Copy out all the lines of the data that hold the word "gallium".
- - -
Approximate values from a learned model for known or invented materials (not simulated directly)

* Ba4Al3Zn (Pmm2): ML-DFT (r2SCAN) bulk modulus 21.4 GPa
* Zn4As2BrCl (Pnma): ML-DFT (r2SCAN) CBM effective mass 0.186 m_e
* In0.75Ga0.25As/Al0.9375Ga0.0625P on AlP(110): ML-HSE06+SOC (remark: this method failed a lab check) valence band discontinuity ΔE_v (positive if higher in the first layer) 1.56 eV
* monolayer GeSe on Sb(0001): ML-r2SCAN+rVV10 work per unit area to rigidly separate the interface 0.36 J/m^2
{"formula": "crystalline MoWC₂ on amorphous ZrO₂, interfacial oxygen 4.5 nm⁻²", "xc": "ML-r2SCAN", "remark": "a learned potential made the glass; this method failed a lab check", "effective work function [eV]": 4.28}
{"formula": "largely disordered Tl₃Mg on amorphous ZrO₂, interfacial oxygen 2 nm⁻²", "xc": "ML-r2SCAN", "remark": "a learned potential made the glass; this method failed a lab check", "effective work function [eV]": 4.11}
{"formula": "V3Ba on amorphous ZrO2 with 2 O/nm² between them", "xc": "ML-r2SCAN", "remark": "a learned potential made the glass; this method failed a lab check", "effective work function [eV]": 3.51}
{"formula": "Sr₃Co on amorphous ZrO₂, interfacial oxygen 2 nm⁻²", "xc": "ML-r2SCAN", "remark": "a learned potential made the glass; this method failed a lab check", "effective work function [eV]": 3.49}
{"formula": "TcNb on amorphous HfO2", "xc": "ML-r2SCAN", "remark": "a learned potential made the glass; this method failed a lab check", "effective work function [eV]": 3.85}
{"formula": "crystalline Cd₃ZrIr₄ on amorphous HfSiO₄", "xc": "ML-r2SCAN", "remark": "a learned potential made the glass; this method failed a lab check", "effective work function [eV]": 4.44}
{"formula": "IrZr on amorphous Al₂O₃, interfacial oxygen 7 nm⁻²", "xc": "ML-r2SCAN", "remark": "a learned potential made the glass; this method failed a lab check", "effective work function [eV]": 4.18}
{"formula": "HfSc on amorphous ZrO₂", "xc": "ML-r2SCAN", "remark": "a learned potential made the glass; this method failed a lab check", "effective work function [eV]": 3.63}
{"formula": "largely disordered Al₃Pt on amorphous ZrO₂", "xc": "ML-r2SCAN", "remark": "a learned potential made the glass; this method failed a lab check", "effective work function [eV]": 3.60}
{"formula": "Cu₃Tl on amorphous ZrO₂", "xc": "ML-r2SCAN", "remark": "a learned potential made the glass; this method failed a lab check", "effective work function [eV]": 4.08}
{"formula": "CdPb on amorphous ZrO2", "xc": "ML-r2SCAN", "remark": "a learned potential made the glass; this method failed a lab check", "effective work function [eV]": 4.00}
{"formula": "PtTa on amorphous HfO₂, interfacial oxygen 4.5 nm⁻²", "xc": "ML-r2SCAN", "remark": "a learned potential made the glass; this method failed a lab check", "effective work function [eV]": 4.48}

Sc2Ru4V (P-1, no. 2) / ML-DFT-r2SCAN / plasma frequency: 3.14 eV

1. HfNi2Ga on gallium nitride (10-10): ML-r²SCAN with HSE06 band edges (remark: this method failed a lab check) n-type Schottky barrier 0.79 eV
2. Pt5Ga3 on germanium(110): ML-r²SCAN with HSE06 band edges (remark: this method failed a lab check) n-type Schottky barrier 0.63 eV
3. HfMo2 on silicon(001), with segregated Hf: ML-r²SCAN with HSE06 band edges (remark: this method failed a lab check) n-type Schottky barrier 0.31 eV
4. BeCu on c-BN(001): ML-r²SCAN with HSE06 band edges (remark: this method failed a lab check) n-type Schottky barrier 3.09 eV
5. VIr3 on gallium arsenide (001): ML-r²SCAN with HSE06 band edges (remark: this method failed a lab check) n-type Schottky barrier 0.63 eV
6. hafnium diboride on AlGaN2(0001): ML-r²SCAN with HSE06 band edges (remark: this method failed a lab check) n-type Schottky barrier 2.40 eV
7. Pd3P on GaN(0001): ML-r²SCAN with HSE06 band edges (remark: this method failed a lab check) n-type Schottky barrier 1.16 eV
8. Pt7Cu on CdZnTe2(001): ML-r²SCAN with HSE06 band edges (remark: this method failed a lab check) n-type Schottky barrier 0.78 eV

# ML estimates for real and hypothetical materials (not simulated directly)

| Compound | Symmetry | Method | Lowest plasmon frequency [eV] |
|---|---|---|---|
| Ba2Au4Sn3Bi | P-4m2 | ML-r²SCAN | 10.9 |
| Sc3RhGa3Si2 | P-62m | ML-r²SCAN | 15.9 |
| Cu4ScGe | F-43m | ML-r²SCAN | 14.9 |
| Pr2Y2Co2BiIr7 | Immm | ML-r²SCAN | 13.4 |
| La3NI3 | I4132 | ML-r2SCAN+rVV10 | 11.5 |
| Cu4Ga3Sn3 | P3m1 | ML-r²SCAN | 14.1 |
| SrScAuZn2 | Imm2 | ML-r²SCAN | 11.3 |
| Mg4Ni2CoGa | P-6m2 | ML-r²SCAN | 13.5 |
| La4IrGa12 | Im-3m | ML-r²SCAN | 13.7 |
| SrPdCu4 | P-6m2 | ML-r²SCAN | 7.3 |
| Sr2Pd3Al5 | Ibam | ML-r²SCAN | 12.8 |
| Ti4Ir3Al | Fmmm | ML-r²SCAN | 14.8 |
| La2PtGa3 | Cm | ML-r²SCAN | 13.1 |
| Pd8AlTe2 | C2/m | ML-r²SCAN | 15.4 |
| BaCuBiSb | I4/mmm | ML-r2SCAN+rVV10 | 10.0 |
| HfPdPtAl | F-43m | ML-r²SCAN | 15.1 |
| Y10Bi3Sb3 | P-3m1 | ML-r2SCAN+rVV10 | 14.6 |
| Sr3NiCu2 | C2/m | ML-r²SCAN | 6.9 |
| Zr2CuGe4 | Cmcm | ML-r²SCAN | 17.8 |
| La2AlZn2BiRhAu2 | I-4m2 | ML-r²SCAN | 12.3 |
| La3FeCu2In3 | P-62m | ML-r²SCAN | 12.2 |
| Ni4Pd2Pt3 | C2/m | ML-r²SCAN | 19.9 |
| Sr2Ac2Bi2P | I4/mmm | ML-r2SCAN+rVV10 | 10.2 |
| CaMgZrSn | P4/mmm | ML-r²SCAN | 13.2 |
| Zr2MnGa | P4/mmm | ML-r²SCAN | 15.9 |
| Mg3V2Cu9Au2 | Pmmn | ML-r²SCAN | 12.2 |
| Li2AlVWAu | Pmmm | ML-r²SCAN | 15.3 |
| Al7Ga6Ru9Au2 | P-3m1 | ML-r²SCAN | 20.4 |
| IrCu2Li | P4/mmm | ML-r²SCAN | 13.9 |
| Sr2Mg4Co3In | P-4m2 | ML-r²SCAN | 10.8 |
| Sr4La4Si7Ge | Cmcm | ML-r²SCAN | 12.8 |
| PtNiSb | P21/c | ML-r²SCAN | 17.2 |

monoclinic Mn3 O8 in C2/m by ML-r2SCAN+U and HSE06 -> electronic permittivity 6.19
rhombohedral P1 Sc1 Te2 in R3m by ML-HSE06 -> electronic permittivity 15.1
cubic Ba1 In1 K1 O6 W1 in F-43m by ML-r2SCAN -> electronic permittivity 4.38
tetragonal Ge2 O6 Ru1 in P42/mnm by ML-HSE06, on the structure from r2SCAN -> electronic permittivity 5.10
- - -
**Result of this exercise:**
1. HfNi2Ga on gallium nitride (10-10): ML-r²SCAN with HSE06 band edges (remark: this method failed a lab check) n-type Schottky barrier 0.79 eV
5. VIr3 on gallium arsenide (001): ML-r²SCAN with HSE06 band edges (remark: this method failed a lab check) n-type Schottky barrier 0.63 eV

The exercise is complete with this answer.